**What is required:** Write out again, exactly, the lines of the listing below from the first one through the one that contains "Tl4TeO3 (P-1), relaxed", and no other lines.
*** Opening of Information given ***
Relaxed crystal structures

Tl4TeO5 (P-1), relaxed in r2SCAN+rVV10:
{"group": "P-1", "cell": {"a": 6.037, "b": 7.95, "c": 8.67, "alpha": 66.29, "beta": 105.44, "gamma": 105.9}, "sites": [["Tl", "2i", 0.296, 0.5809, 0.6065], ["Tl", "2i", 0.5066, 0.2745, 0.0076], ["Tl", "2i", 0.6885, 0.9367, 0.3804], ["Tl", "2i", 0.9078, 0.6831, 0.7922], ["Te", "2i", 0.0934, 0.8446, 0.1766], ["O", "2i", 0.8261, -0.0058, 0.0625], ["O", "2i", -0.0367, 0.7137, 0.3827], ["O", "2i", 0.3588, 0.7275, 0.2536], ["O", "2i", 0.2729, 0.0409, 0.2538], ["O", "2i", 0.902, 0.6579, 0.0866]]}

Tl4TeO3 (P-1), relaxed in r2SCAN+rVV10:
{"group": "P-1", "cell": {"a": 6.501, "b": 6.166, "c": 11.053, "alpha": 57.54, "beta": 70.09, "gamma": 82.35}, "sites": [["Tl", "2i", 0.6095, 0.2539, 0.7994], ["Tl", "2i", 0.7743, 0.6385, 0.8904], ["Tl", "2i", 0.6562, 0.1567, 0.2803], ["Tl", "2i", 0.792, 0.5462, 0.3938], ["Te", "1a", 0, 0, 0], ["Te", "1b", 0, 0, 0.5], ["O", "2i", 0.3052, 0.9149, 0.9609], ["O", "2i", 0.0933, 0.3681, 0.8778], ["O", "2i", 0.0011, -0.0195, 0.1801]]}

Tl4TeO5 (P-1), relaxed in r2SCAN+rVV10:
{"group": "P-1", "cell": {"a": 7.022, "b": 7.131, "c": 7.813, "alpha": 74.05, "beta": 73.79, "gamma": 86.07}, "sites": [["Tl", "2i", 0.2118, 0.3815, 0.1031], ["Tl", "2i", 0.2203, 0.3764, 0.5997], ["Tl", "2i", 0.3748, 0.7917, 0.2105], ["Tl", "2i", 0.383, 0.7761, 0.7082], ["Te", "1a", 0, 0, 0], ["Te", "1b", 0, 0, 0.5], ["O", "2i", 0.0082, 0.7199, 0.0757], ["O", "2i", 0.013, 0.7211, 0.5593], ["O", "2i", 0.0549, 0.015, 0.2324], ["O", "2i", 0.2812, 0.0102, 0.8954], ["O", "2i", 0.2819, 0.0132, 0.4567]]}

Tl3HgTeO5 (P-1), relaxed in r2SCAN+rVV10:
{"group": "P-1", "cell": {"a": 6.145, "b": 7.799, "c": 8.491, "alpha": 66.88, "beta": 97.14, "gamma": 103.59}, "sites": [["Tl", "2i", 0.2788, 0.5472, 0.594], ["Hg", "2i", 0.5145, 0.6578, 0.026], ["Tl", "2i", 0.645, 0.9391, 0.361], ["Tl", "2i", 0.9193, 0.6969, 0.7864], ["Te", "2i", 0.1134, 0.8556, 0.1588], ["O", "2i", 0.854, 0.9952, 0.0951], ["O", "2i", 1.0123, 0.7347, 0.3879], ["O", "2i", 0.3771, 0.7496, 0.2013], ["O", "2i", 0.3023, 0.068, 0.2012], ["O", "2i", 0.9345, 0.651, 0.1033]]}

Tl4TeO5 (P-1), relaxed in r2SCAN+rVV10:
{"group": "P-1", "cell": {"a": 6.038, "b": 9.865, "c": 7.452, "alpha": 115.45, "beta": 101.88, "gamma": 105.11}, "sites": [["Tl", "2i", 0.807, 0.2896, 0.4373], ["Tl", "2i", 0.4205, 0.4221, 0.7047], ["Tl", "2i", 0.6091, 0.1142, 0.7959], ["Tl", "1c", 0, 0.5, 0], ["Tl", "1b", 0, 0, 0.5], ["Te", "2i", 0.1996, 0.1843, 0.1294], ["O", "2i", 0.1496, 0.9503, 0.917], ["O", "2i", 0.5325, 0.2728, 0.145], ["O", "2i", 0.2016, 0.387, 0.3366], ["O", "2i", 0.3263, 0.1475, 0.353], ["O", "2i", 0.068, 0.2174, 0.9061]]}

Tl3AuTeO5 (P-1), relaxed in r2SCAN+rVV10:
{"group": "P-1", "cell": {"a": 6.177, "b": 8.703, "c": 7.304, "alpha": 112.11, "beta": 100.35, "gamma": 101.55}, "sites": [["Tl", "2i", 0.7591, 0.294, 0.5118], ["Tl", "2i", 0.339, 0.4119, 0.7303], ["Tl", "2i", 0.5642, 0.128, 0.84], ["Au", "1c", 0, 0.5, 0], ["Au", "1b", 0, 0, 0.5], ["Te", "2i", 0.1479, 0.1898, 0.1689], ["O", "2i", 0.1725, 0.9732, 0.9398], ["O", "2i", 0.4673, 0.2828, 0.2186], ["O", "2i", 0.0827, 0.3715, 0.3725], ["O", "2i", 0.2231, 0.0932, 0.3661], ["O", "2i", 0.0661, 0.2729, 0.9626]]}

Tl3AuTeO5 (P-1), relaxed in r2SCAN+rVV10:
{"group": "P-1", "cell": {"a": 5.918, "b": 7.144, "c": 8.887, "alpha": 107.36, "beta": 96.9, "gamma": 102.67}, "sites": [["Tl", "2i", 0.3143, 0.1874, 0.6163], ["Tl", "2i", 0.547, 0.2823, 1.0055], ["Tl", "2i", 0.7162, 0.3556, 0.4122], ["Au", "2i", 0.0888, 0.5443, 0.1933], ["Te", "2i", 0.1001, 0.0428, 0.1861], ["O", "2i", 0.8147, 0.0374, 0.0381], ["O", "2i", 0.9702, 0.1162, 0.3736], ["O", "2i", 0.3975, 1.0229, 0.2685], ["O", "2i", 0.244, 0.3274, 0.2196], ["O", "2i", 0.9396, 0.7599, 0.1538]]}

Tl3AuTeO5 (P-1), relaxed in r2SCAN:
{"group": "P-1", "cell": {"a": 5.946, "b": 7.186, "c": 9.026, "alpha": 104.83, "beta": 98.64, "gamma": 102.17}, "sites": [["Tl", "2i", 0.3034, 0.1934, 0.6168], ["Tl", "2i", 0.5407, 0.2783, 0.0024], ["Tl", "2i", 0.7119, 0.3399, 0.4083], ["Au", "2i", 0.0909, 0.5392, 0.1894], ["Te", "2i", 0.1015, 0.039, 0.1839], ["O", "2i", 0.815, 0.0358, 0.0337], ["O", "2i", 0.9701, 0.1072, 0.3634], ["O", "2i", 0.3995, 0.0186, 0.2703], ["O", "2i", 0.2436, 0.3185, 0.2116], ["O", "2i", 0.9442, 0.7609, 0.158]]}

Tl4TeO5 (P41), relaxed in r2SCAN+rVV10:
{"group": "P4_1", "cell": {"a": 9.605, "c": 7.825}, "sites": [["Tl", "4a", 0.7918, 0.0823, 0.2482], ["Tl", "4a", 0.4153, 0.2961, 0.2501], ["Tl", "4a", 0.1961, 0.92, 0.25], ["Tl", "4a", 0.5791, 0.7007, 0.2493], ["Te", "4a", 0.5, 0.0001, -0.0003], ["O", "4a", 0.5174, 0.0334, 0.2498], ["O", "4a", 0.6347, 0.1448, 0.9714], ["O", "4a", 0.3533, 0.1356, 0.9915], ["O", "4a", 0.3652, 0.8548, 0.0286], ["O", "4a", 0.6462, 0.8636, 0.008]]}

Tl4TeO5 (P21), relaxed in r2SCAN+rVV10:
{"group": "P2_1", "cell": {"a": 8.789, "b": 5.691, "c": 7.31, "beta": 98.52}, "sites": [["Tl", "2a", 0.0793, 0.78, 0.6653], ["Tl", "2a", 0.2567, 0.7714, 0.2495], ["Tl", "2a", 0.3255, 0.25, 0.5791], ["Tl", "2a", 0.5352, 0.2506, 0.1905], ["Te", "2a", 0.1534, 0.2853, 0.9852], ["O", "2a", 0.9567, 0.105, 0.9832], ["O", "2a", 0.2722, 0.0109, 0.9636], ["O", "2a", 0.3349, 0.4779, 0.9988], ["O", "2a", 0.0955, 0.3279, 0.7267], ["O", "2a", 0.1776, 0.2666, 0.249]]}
*** Close of Information given ***
**Solution below:**
Relaxed crystal structures

Tl4TeO5 (P-1), relaxed in r2SCAN+rVV10:
{"group": "P-1", "cell": {"a": 6.037, "b": 7.95, "c": 8.67, "alpha": 66.29, "beta": 105.44, "gamma": 105.9}, "sites": [["Tl", "2i", 0.296, 0.5809, 0.6065], ["Tl", "2i", 0.5066, 0.2745, 0.0076], ["Tl", "2i", 0.6885, 0.9367, 0.3804], ["Tl", "2i", 0.9078, 0.6831, 0.7922], ["Te", "2i", 0.0934, 0.8446, 0.1766], ["O", "2i", 0.8261, -0.0058, 0.0625], ["O", "2i", -0.0367, 0.7137, 0.3827], ["O", "2i", 0.3588, 0.7275, 0.2536], ["O", "2i", 0.2729, 0.0409, 0.2538], ["O", "2i", 0.902, 0.6579, 0.0866]]}

Tl4TeO3 (P-1), relaxed in r2SCAN+rVV10:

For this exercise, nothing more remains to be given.